■ PROBLEM TO SOLVE ■
Keep only the lines from the start of the data through the line containing "defect (next to", and output them exactly.

■ AVAILABLE DATA ■
+++++

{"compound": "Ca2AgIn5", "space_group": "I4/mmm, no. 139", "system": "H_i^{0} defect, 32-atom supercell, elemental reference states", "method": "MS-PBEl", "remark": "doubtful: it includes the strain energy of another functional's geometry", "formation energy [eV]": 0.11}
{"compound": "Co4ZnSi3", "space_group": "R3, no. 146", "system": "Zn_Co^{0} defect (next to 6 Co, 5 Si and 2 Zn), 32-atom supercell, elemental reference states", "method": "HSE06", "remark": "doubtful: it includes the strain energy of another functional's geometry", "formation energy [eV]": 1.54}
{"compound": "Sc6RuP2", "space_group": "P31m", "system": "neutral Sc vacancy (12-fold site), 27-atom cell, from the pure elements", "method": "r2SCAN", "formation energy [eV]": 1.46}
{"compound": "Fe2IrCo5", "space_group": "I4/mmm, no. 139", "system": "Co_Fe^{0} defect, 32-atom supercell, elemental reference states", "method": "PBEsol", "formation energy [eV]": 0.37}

+++++

■ WORKED SOLUTION ■
{"compound": "Ca2AgIn5", "space_group": "I4/mmm, no. 139", "system": "H_i^{0} defect, 32-atom supercell, elemental reference states", "method": "MS-PBEl", "remark": "doubtful: it includes the strain energy of another functional's geometry", "formation energy [eV]": 0.11}
{"compound": "Co4ZnSi3", "space_group": "R3, no. 146", "system": "Zn_Co^{0} defect (next to 6 Co, 5 Si and 2 Zn), 32-atom supercell, elemental reference states", "method": "HSE06", "remark": "doubtful: it includes the strain energy of another functional's geometry", "formation energy [eV]": 1.54}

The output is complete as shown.